■ WORK REQUEST: Please repeat the lines below, exactly and only, from the one that holds "cubic ScPt(110)/B3 AlSb(110)" through the one that holds "cubic NiAl(110)/tetragonal AlGaAs2(001)".

Stored data entries

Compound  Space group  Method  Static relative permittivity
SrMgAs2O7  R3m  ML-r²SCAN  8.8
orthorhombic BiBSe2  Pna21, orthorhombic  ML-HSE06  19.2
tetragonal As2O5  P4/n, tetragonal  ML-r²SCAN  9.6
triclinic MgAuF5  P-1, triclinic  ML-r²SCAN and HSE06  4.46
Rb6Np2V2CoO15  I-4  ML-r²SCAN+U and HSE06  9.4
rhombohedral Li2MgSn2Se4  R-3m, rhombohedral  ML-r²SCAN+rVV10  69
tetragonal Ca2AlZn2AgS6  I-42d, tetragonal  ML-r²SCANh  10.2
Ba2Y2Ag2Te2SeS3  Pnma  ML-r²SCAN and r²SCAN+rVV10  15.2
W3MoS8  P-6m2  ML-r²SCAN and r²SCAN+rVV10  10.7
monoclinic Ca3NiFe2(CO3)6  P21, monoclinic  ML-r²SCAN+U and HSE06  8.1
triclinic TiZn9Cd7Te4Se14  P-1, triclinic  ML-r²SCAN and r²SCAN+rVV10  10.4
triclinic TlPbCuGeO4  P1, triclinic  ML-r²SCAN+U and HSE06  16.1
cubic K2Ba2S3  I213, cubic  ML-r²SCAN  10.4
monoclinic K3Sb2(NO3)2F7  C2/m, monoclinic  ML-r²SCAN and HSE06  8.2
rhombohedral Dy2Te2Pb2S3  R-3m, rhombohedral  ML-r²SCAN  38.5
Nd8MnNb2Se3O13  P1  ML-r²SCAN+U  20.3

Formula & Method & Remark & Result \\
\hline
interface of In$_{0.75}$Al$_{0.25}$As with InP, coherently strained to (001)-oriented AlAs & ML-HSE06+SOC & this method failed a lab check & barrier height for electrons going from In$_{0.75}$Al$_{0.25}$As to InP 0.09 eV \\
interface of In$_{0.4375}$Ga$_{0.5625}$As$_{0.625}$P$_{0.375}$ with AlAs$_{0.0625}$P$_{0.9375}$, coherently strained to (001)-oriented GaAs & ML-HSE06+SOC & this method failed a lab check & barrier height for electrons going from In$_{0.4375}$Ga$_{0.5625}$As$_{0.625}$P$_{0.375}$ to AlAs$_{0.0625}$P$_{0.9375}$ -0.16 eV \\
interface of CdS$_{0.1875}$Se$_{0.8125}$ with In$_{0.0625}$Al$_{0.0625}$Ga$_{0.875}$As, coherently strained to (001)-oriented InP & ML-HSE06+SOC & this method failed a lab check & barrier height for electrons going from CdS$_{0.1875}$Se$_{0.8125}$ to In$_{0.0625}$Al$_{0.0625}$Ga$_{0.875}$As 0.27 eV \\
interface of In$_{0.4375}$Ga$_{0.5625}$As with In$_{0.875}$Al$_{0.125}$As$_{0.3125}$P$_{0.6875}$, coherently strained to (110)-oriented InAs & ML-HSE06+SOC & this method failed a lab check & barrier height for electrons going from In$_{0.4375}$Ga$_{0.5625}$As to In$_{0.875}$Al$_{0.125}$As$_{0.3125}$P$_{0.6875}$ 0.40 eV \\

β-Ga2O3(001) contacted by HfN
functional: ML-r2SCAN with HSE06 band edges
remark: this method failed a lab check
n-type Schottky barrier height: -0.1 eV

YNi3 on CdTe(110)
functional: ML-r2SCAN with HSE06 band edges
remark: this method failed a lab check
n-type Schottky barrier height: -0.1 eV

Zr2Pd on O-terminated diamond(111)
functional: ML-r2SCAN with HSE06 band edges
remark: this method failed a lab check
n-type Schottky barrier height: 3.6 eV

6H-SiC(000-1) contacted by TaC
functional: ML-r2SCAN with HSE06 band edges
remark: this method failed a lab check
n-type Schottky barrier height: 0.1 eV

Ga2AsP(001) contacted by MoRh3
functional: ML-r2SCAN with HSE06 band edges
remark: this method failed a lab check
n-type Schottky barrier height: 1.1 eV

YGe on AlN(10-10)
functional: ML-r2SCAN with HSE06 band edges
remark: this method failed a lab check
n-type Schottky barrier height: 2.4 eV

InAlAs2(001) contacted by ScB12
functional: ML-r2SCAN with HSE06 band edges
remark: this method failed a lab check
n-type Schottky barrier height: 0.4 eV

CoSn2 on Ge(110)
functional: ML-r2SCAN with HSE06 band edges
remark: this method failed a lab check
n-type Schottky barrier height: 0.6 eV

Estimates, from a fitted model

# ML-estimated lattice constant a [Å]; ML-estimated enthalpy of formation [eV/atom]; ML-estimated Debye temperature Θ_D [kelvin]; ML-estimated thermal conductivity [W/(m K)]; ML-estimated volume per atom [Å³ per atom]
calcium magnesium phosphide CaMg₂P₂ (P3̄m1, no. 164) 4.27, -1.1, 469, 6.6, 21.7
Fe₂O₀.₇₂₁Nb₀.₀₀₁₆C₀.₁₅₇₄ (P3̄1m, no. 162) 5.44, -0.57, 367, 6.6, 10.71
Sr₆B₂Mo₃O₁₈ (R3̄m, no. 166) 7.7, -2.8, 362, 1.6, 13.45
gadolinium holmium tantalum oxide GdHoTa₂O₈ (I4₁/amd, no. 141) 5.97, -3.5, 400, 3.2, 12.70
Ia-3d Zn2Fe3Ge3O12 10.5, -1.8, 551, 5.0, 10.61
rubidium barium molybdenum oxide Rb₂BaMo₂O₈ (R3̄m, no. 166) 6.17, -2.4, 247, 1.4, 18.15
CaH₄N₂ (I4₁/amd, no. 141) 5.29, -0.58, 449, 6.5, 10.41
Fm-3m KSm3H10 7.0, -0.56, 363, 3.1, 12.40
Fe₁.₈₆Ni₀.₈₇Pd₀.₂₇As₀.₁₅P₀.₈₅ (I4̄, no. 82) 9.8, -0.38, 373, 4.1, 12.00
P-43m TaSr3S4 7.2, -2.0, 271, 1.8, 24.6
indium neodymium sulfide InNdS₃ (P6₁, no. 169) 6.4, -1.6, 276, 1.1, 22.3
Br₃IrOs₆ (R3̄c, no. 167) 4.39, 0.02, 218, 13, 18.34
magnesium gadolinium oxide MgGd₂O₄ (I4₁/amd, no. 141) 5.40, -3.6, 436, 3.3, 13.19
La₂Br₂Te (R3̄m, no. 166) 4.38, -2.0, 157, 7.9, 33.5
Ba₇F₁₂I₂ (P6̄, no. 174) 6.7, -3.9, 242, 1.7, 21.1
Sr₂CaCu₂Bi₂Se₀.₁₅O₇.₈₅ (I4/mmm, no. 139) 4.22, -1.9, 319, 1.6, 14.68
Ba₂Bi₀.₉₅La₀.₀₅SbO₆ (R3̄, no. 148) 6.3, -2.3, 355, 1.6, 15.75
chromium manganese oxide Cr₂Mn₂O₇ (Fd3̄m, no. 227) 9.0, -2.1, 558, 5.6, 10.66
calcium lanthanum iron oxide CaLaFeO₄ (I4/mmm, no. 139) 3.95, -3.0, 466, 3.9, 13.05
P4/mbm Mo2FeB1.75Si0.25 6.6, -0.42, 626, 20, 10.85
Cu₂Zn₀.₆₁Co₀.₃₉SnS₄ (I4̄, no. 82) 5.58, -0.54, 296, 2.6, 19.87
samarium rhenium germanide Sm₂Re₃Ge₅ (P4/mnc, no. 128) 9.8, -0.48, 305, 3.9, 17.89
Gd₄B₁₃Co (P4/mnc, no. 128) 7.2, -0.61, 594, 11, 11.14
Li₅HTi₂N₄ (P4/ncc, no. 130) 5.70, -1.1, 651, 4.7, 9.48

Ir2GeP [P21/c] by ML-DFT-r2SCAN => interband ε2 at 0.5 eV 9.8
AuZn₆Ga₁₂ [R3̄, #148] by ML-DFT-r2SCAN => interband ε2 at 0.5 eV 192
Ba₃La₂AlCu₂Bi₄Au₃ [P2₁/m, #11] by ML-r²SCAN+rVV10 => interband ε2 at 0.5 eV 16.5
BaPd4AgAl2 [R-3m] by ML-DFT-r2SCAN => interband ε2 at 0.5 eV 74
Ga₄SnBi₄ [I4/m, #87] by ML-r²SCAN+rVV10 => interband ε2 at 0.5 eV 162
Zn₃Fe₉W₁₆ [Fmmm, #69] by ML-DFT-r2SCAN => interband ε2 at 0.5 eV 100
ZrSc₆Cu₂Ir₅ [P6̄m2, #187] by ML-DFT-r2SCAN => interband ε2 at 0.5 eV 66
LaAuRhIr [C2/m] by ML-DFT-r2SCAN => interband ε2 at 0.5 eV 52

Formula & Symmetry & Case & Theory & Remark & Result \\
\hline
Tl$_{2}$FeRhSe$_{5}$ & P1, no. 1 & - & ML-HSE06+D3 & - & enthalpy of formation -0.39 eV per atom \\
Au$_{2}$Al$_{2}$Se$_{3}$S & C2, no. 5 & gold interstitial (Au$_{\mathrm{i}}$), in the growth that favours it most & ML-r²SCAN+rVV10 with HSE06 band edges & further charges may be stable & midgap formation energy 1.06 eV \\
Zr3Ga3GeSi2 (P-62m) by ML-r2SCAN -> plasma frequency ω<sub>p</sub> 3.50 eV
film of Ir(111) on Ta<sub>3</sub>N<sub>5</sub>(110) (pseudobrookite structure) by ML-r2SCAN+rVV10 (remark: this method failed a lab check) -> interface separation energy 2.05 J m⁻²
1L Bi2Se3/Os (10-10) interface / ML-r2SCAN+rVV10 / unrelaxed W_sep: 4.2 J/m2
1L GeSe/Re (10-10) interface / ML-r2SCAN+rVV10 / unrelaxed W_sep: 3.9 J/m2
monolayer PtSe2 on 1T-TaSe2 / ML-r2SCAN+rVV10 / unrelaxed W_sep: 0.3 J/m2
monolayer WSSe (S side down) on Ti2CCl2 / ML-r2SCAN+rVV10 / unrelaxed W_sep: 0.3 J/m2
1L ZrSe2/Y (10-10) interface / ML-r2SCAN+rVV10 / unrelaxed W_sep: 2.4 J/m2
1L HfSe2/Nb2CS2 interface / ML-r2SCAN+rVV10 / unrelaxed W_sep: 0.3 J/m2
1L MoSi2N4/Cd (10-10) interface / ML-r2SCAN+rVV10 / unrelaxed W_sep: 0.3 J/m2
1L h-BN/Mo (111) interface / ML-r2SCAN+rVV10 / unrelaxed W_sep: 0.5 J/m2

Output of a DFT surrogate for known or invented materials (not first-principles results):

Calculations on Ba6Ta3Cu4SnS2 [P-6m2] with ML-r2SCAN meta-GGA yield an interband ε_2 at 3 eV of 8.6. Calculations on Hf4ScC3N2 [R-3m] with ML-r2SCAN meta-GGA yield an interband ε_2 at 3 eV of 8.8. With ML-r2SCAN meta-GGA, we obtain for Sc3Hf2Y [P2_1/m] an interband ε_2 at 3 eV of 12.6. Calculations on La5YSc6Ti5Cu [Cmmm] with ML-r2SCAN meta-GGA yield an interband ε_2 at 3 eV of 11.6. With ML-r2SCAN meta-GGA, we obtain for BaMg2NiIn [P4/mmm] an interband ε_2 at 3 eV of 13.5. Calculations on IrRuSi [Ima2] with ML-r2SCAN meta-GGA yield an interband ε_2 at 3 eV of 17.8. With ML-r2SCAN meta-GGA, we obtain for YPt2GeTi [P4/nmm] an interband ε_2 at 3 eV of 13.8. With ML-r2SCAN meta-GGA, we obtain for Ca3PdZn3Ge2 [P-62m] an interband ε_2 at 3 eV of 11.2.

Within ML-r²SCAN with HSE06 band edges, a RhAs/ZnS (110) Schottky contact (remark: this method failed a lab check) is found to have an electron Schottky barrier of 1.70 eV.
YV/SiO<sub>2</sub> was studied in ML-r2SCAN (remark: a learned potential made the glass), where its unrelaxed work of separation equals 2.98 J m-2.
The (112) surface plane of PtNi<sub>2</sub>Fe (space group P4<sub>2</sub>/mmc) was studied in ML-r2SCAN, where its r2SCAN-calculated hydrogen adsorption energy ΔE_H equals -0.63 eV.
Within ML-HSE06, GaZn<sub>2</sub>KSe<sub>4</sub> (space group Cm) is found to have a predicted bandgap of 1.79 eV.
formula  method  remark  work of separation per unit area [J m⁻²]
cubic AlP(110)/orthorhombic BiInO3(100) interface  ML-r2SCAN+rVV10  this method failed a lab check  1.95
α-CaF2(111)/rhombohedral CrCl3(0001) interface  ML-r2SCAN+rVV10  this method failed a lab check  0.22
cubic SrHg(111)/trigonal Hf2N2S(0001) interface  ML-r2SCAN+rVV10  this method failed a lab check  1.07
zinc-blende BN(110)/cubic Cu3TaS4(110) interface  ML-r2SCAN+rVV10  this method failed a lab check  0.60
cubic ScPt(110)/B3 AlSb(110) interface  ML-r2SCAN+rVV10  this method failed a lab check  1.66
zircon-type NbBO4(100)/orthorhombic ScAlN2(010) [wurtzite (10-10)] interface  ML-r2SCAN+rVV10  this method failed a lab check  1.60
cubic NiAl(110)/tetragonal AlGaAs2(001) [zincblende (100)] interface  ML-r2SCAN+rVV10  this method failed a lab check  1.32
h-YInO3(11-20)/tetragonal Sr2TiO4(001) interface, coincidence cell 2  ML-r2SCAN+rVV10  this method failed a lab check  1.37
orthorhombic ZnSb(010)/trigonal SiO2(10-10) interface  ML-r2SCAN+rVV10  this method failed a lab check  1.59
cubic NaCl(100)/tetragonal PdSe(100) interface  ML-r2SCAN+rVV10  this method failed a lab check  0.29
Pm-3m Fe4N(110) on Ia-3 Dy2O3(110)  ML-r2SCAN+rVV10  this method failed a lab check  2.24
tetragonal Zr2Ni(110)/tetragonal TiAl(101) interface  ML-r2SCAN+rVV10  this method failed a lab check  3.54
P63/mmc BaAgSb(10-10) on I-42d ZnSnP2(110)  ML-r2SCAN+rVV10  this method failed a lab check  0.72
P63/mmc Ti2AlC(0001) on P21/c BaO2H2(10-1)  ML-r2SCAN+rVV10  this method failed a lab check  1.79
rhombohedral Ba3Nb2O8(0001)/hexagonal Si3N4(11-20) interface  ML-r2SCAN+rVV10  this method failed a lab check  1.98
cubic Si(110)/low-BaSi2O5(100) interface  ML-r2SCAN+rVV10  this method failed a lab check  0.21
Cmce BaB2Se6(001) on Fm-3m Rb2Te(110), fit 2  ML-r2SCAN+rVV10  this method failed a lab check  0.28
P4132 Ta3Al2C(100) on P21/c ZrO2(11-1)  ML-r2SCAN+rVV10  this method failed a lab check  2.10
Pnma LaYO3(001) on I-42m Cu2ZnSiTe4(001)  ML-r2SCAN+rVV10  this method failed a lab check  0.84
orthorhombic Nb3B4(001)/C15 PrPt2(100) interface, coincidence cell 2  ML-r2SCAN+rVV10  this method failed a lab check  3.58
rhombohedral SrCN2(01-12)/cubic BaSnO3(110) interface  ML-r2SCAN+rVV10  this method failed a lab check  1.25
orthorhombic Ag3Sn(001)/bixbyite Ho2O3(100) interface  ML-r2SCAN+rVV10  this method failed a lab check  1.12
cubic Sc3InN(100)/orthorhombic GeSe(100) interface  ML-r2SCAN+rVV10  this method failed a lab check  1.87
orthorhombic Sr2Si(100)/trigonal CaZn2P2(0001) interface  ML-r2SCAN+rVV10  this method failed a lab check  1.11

■ THE ANSWER:
cubic ScPt(110)/B3 AlSb(110) interface  ML-r2SCAN+rVV10  this method failed a lab check  1.66
zircon-type NbBO4(100)/orthorhombic ScAlN2(010) [wurtzite (10-10)] interface  ML-r2SCAN+rVV10  this method failed a lab check  1.60
cubic NiAl(110)/tetragonal AlGaAs2(001) [zincblende (100)] interface  ML-r2SCAN+rVV10  this method failed a lab check  1.32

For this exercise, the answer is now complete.